→ **Task description**
Beginning with the line that contains "DFT results" in the material below, print each line exactly until the line that contains "(1 0 0)-oriented In5Pt" has been printed, then stop.

→ **Material for the task**

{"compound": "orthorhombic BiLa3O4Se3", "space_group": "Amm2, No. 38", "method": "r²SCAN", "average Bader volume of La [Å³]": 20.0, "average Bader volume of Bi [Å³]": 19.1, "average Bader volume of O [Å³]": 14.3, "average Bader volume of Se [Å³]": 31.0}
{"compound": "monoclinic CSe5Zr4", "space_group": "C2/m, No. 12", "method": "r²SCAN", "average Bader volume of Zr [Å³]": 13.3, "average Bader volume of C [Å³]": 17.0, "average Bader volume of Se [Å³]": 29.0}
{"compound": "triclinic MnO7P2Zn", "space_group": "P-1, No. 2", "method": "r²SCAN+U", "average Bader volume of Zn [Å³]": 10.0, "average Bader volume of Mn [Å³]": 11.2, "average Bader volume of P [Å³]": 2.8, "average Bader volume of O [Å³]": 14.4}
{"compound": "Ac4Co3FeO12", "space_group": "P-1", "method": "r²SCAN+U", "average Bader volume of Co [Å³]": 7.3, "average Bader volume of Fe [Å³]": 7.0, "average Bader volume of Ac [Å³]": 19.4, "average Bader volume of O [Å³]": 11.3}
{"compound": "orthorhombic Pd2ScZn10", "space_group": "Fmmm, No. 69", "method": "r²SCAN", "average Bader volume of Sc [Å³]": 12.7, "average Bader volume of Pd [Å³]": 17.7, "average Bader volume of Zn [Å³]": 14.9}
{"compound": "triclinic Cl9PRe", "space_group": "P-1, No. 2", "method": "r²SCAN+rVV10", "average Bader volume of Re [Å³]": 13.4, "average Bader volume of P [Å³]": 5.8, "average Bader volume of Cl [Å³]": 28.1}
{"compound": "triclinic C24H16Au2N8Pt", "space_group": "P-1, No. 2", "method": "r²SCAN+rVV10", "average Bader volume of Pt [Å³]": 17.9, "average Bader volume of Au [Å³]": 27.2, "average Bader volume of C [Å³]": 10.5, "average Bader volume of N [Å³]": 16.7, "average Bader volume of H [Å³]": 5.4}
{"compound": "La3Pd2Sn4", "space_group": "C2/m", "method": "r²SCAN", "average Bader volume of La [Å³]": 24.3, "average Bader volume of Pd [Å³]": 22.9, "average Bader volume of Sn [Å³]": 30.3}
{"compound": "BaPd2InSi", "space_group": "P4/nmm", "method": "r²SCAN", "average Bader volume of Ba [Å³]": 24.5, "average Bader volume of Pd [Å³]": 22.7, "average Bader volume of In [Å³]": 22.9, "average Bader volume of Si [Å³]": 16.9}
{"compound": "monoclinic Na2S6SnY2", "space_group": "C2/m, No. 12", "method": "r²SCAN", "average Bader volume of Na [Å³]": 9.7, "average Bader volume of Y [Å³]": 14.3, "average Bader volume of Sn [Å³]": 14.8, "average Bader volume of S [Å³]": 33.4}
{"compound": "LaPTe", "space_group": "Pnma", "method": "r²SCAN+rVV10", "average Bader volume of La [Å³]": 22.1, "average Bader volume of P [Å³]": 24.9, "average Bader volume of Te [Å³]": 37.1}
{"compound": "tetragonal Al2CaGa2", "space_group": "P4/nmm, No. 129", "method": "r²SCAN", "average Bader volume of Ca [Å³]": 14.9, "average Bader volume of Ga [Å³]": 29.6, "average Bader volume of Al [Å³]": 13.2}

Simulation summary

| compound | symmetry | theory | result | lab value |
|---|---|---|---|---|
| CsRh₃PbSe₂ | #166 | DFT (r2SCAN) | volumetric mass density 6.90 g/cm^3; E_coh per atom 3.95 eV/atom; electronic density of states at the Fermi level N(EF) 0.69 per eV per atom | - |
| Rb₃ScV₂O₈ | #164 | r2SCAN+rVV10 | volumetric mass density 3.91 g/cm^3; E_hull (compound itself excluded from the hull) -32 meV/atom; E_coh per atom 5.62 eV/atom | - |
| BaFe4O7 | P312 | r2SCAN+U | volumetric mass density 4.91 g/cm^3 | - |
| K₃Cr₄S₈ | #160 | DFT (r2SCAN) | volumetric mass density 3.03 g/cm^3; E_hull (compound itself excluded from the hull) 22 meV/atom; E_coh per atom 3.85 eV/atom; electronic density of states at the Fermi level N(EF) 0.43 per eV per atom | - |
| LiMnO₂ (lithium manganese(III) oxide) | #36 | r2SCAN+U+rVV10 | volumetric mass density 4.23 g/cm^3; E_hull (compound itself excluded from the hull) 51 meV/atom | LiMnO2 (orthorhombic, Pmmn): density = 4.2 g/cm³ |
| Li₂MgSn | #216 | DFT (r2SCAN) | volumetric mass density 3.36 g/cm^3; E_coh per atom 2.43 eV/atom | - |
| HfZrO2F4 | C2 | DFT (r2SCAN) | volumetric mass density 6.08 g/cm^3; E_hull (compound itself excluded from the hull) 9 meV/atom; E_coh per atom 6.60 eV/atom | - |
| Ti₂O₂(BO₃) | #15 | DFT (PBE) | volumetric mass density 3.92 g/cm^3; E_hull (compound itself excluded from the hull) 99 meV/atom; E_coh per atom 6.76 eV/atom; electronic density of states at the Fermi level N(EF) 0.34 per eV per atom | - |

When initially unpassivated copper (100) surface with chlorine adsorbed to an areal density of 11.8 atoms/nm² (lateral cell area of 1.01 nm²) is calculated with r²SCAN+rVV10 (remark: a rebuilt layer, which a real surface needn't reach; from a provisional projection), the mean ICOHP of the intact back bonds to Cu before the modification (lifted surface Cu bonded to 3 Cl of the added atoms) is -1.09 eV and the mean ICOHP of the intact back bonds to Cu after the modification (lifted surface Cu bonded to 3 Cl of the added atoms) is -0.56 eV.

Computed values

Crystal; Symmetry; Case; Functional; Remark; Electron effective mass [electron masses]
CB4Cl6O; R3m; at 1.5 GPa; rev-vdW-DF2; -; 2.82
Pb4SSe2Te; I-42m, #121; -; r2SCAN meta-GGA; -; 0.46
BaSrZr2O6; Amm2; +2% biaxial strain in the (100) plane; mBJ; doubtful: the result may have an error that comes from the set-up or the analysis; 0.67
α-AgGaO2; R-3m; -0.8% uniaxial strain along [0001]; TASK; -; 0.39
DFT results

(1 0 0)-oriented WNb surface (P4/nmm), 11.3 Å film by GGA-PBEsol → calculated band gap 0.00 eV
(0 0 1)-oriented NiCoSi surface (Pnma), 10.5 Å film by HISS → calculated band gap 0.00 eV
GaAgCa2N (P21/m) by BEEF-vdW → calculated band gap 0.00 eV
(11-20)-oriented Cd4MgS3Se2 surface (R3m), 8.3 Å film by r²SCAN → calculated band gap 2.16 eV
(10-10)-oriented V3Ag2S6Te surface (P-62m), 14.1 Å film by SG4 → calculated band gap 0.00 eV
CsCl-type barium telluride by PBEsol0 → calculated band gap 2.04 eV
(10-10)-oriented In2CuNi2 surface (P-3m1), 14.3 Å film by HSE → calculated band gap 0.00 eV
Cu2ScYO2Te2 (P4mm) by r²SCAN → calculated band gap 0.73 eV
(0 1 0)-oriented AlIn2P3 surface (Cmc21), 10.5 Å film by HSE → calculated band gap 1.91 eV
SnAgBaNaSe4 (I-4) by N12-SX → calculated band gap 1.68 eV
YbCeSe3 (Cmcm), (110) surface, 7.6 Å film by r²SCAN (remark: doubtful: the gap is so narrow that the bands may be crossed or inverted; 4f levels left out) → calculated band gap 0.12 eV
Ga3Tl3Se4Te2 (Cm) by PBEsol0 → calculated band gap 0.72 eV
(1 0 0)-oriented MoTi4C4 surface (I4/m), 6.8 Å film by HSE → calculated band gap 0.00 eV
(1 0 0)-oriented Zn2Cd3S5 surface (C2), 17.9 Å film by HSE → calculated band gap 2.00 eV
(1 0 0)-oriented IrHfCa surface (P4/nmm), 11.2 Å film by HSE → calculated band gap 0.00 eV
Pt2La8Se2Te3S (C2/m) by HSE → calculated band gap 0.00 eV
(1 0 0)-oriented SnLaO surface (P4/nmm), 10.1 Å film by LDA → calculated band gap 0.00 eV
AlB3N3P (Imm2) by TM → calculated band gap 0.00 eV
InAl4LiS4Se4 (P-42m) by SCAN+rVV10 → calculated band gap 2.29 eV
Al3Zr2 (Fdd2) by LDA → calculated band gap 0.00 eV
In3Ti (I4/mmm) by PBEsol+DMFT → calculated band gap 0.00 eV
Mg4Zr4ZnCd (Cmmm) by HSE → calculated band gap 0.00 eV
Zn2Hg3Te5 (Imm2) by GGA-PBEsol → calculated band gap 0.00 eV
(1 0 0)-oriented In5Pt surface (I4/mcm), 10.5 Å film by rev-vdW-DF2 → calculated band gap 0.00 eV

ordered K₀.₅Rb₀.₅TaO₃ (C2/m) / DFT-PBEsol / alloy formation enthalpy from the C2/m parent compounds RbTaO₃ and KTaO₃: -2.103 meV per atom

→ **Task result**
DFT results

(1 0 0)-oriented WNb surface (P4/nmm), 11.3 Å film by GGA-PBEsol → calculated band gap 0.00 eV
(0 0 1)-oriented NiCoSi surface (Pnma), 10.5 Å film by HISS → calculated band gap 0.00 eV
GaAgCa2N (P21/m) by BEEF-vdW → calculated band gap 0.00 eV
(11-20)-oriented Cd4MgS3Se2 surface (R3m), 8.3 Å film by r²SCAN → calculated band gap 2.16 eV
(10-10)-oriented V3Ag2S6Te surface (P-62m), 14.1 Å film by SG4 → calculated band gap 0.00 eV
CsCl-type barium telluride by PBEsol0 → calculated band gap 2.04 eV
(10-10)-oriented In2CuNi2 surface (P-3m1), 14.3 Å film by HSE → calculated band gap 0.00 eV
Cu2ScYO2Te2 (P4mm) by r²SCAN → calculated band gap 0.73 eV
(0 1 0)-oriented AlIn2P3 surface (Cmc21), 10.5 Å film by HSE → calculated band gap 1.91 eV
SnAgBaNaSe4 (I-4) by N12-SX → calculated band gap 1.68 eV
YbCeSe3 (Cmcm), (110) surface, 7.6 Å film by r²SCAN (remark: doubtful: the gap is so narrow that the bands may be crossed or inverted; 4f levels left out) → calculated band gap 0.12 eV
Ga3Tl3Se4Te2 (Cm) by PBEsol0 → calculated band gap 0.72 eV
(1 0 0)-oriented MoTi4C4 surface (I4/m), 6.8 Å film by HSE → calculated band gap 0.00 eV
(1 0 0)-oriented Zn2Cd3S5 surface (C2), 17.9 Å film by HSE → calculated band gap 2.00 eV
(1 0 0)-oriented IrHfCa surface (P4/nmm), 11.2 Å film by HSE → calculated band gap 0.00 eV
Pt2La8Se2Te3S (C2/m) by HSE → calculated band gap 0.00 eV
(1 0 0)-oriented SnLaO surface (P4/nmm), 10.1 Å film by LDA → calculated band gap 0.00 eV
AlB3N3P (Imm2) by TM → calculated band gap 0.00 eV
InAl4LiS4Se4 (P-42m) by SCAN+rVV10 → calculated band gap 2.29 eV
Al3Zr2 (Fdd2) by LDA → calculated band gap 0.00 eV
In3Ti (I4/mmm) by PBEsol+DMFT → calculated band gap 0.00 eV
Mg4Zr4ZnCd (Cmmm) by HSE → calculated band gap 0.00 eV
Zn2Hg3Te5 (Imm2) by GGA-PBEsol → calculated band gap 0.00 eV
(1 0 0)-oriented In5Pt surface (I4/mcm), 10.5 Å film by rev-vdW-DF2 → calculated band gap 0.00 eV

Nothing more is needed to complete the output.